Aim of the exercise: Exactly as written, output each record given below.

══ Exercise inputs

Approximate values from a learned model for known or invented materials:

the CaGa₄O₇(100)/tetragonal GeO₂(100) interface was studied in ML-r2SCAN+rVV10, where its interfacial dipole equals -0.6 eV.

P21/m HfSe3(001) on Pbam PbZrO3(001) was studied in ML-r2SCAN+rVV10, where its interfacial dipole equals -0.2 eV.

I4/mmm BaO2(001) on Fmmm Rb2P3(111) was studied in ML-r2SCAN+rVV10, where its interfacial dipole equals 0.8 eV.

Within ML-r2SCAN+rVV10, P-6m2 ZrTe(11-20) on P21/m ZrS3(001) is found to have an interfacial dipole of -1.3 eV.

P-4m2 CdZnTe2(100) [zincblende (110)] on Pm-3m BaSnO3(110) was studied in ML-r2SCAN+rVV10, where its interfacial dipole equals 0.3 eV.

Within ML-r2SCAN+rVV10, the NbAs₂(001)/Ag₂SO₄(011) interface is found to have an interfacial dipole of -0.4 eV.

Within ML-r2SCAN+rVV10, the BiI₃(0001)/CaO₂H₂(0001) interface is found to have an interfacial dipole of 0.1 eV.

Within ML-r2SCAN+rVV10, the tetragonal GeO₂(100)/ZrMo₂O₈(001) interface is found to have an interfacial dipole of 0.7 eV.

Within ML-r2SCAN+rVV10, the TiIr₃(100)/Si(100) interface, fit 2 is found to have an interfacial dipole of 0.3 eV.

the Cu₂CdGeTe₄(103)/AlGaAs₂(001) [zincblende (100)] interface was studied in ML-r2SCAN+rVV10, where its interfacial dipole equals 0.1 eV.

Within ML-r2SCAN+rVV10, the Mg₃P₂(110)/CaMg₂As₂(0001) interface is found to have an interfacial dipole of 0.6 eV.

Within ML-r2SCAN+rVV10, the In₄Sn₃O₁₂(001)/Ag₂GeS₃(110) interface is found to have an interfacial dipole of -0.2 eV.

Within ML-r2SCAN+rVV10, the GaSb(110)/Rb₂TeCl₆(111) interface is found to have an interfacial dipole of 0.4 eV.

Pnma GdAlO3(100) on P-1 In4Sn3O12(001) was studied in ML-r2SCAN+rVV10, where its interfacial dipole equals -0.4 eV.

Within ML-r2SCAN+rVV10, the MgSiN₂(010)/SrTiO₃(110) interface is found to have an interfacial dipole of 0.7 eV.

Fm-3m Na2Te(110) on F-43m AlAs(110) was studied in ML-r2SCAN+rVV10, where its interfacial dipole equals -1.6 eV.

the MoSi₂(101)/Bi₂O₂Se(112) interface was studied in ML-r2SCAN+rVV10, where its interfacial dipole equals 1.3 eV.

the TiN(100)/PrOCl(001) interface was studied in ML-r2SCAN+rVV10, where its interfacial dipole equals 0.0 eV.

Within ML-r2SCAN+rVV10, the WO₃(001)/BP(110) interface is found to have an interfacial dipole of 0.6 eV.

Within ML-r2SCAN+rVV10, Pm-3m HoRh(111) on R-3m Sb2Te3(0001) is found to have an interfacial dipole of -0.7 eV.

Within ML-r2SCAN+rVV10, the Cu₂ZnSiS₄(010)/ScAlCO(011̄2) interface is found to have an interfacial dipole of 1.0 eV.

Pnma Rb2ZnCl4(001) on I-42d CuGaSe2(110) was studied in ML-r2SCAN+rVV10, where its interfacial dipole equals -1.3 eV.

the Rh₂P(111)/hexagonal MoS₂(0001) interface was studied in ML-r2SCAN+rVV10, where its interfacial dipole equals -0.2 eV.

the LiCl(100)/SeO₂(100) interface was studied in ML-r2SCAN+rVV10, where its interfacial dipole equals 0.4 eV.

════

Answer to this problem:
Approximate values from a learned model for known or invented materials:

the CaGa₄O₇(100)/tetragonal GeO₂(100) interface was studied in ML-r2SCAN+rVV10, where its interfacial dipole equals -0.6 eV.

P21/m HfSe3(001) on Pbam PbZrO3(001) was studied in ML-r2SCAN+rVV10, where its interfacial dipole equals -0.2 eV.

I4/mmm BaO2(001) on Fmmm Rb2P3(111) was studied in ML-r2SCAN+rVV10, where its interfacial dipole equals 0.8 eV.

Within ML-r2SCAN+rVV10, P-6m2 ZrTe(11-20) on P21/m ZrS3(001) is found to have an interfacial dipole of -1.3 eV.

P-4m2 CdZnTe2(100) [zincblende (110)] on Pm-3m BaSnO3(110) was studied in ML-r2SCAN+rVV10, where its interfacial dipole equals 0.3 eV.

Within ML-r2SCAN+rVV10, the NbAs₂(001)/Ag₂SO₄(011) interface is found to have an interfacial dipole of -0.4 eV.

Within ML-r2SCAN+rVV10, the BiI₃(0001)/CaO₂H₂(0001) interface is found to have an interfacial dipole of 0.1 eV.

Within ML-r2SCAN+rVV10, the tetragonal GeO₂(100)/ZrMo₂O₈(001) interface is found to have an interfacial dipole of 0.7 eV.

Within ML-r2SCAN+rVV10, the TiIr₃(100)/Si(100) interface, fit 2 is found to have an interfacial dipole of 0.3 eV.

the Cu₂CdGeTe₄(103)/AlGaAs₂(001) [zincblende (100)] interface was studied in ML-r2SCAN+rVV10, where its interfacial dipole equals 0.1 eV.

Within ML-r2SCAN+rVV10, the Mg₃P₂(110)/CaMg₂As₂(0001) interface is found to have an interfacial dipole of 0.6 eV.

Within ML-r2SCAN+rVV10, the In₄Sn₃O₁₂(001)/Ag₂GeS₃(110) interface is found to have an interfacial dipole of -0.2 eV.

Within ML-r2SCAN+rVV10, the GaSb(110)/Rb₂TeCl₆(111) interface is found to have an interfacial dipole of 0.4 eV.

Pnma GdAlO3(100) on P-1 In4Sn3O12(001) was studied in ML-r2SCAN+rVV10, where its interfacial dipole equals -0.4 eV.

Within ML-r2SCAN+rVV10, the MgSiN₂(010)/SrTiO₃(110) interface is found to have an interfacial dipole of 0.7 eV.

Fm-3m Na2Te(110) on F-43m AlAs(110) was studied in ML-r2SCAN+rVV10, where its interfacial dipole equals -1.6 eV.

the MoSi₂(101)/Bi₂O₂Se(112) interface was studied in ML-r2SCAN+rVV10, where its interfacial dipole equals 1.3 eV.

the TiN(100)/PrOCl(001) interface was studied in ML-r2SCAN+rVV10, where its interfacial dipole equals 0.0 eV.

Within ML-r2SCAN+rVV10, the WO₃(001)/BP(110) interface is found to have an interfacial dipole of 0.6 eV.

Within ML-r2SCAN+rVV10, Pm-3m HoRh(111) on R-3m Sb2Te3(0001) is found to have an interfacial dipole of -0.7 eV.

Within ML-r2SCAN+rVV10, the Cu₂ZnSiS₄(010)/ScAlCO(011̄2) interface is found to have an interfacial dipole of 1.0 eV.

Pnma Rb2ZnCl4(001) on I-42d CuGaSe2(110) was studied in ML-r2SCAN+rVV10, where its interfacial dipole equals -1.3 eV.

the Rh₂P(111)/hexagonal MoS₂(0001) interface was studied in ML-r2SCAN+rVV10, where its interfacial dipole equals -0.2 eV.

the LiCl(100)/SeO₂(100) interface was studied in ML-r2SCAN+rVV10, where its interfacial dipole equals 0.4 eV.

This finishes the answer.